**What is required**
Only one stretch of the listing below is wanted. Begin at the line that has "frequency 2.8 eV", stop after the line that has "frequency 3.5 eV", and repeat every line in between exactly.

=== Entries shown ===

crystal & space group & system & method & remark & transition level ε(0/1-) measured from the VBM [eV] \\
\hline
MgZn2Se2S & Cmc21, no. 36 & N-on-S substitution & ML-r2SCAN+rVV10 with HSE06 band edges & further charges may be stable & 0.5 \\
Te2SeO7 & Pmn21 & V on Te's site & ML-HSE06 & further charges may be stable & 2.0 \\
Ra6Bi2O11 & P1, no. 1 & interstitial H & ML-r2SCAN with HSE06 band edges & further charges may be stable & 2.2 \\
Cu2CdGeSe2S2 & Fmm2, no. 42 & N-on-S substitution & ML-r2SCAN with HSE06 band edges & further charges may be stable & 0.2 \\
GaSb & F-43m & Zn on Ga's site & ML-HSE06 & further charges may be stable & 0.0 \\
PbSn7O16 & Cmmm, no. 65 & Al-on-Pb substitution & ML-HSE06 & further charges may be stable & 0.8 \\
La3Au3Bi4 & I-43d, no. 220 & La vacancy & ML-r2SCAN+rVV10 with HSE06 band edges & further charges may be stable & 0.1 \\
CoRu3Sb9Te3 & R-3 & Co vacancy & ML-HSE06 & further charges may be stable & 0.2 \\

===
=== Entries shown ===

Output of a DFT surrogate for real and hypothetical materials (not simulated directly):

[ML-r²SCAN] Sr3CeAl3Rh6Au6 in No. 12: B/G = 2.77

===
=== Entries shown ===

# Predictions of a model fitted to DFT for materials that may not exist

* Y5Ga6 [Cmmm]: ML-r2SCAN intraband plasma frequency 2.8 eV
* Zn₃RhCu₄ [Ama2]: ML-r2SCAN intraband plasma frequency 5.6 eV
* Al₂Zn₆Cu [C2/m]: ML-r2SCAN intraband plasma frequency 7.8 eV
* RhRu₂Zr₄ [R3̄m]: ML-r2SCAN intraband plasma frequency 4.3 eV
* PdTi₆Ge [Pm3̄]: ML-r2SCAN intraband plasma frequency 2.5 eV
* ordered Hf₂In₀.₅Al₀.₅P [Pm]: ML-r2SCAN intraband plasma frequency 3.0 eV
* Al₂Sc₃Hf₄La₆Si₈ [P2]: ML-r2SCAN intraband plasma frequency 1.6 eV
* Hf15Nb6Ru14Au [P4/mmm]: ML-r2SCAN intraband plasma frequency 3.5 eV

===

**Solution for this task**
* Y5Ga6 [Cmmm]: ML-r2SCAN intraband plasma frequency 2.8 eV
* Zn₃RhCu₄ [Ama2]: ML-r2SCAN intraband plasma frequency 5.6 eV
* Al₂Zn₆Cu [C2/m]: ML-r2SCAN intraband plasma frequency 7.8 eV
* RhRu₂Zr₄ [R3̄m]: ML-r2SCAN intraband plasma frequency 4.3 eV
* PdTi₆Ge [Pm3̄]: ML-r2SCAN intraband plasma frequency 2.5 eV
* ordered Hf₂In₀.₅Al₀.₅P [Pm]: ML-r2SCAN intraband plasma frequency 3.0 eV
* Al₂Sc₃Hf₄La₆Si₈ [P2]: ML-r2SCAN intraband plasma frequency 1.6 eV
* Hf15Nb6Ru14Au [P4/mmm]: ML-r2SCAN intraband plasma frequency 3.5 eV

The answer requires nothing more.